# [What you need to do]
Copy nothing but the lines below running from the line containing "First-principles data" through the line containing "A: The lowest", both end lines included.

*** Data for review Section Begins ***

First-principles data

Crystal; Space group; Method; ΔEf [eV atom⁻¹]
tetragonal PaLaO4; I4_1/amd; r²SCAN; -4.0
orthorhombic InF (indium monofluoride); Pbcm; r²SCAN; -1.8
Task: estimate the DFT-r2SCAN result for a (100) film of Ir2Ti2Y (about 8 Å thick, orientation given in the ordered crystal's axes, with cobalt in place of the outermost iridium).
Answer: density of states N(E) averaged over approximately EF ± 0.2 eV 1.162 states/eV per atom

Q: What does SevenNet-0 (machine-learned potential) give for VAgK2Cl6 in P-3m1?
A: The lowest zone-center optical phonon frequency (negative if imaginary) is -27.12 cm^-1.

*** Data for review Section Ends ***
*** Data for review Section Begins ***

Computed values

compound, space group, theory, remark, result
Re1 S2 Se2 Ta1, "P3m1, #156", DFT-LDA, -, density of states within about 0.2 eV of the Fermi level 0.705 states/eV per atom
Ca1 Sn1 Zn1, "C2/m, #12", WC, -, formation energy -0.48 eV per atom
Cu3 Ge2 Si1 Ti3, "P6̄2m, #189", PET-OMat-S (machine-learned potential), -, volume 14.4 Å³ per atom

*** Data for review Section Ends ***
*** Data for review Section Begins ***

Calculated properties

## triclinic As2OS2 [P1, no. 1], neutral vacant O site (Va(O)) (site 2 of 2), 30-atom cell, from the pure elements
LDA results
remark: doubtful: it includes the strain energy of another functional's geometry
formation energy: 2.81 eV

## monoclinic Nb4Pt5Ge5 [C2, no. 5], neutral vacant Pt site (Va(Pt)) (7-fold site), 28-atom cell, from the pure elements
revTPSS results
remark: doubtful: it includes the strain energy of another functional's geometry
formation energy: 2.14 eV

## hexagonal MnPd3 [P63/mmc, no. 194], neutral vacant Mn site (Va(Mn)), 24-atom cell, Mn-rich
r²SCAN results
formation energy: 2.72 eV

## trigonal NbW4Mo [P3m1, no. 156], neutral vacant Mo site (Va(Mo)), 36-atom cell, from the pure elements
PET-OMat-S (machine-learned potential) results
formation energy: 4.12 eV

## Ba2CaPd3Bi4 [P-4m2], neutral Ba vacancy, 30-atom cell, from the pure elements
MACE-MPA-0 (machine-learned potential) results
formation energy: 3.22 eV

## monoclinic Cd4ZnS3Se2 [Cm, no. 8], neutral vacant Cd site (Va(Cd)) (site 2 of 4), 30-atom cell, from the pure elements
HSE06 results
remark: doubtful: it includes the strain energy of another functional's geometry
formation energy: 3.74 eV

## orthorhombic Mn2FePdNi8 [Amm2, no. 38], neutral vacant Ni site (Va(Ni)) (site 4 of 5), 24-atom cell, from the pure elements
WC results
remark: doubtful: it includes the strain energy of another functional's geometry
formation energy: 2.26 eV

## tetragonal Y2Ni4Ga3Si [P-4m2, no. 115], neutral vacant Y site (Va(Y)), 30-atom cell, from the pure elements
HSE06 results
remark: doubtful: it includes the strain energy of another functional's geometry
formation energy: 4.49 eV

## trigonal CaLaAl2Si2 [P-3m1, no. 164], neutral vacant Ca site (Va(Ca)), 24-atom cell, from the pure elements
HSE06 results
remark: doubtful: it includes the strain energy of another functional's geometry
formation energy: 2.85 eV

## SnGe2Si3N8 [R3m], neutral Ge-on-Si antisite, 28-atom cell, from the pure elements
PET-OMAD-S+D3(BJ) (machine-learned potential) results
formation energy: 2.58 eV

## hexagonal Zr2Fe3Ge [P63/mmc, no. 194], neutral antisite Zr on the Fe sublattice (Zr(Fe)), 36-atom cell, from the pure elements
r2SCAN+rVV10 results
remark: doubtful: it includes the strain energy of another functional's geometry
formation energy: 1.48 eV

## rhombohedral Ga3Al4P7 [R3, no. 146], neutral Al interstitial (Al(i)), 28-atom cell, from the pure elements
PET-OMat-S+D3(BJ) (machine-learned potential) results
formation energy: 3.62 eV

*** Data for review Section Ends ***

# [Exercise result]
First-principles data

Crystal; Space group; Method; ΔEf [eV atom⁻¹]
tetragonal PaLaO4; I4_1/amd; r²SCAN; -4.0
orthorhombic InF (indium monofluoride); Pbcm; r²SCAN; -1.8
Task: estimate the DFT-r2SCAN result for a (100) film of Ir2Ti2Y (about 8 Å thick, orientation given in the ordered crystal's axes, with cobalt in place of the outermost iridium).
Answer: density of states N(E) averaged over approximately EF ± 0.2 eV 1.162 states/eV per atom

Q: What does SevenNet-0 (machine-learned potential) give for VAgK2Cl6 in P-3m1?
A: The lowest zone-center optical phonon frequency (negative if imaginary) is -27.12 cm^-1.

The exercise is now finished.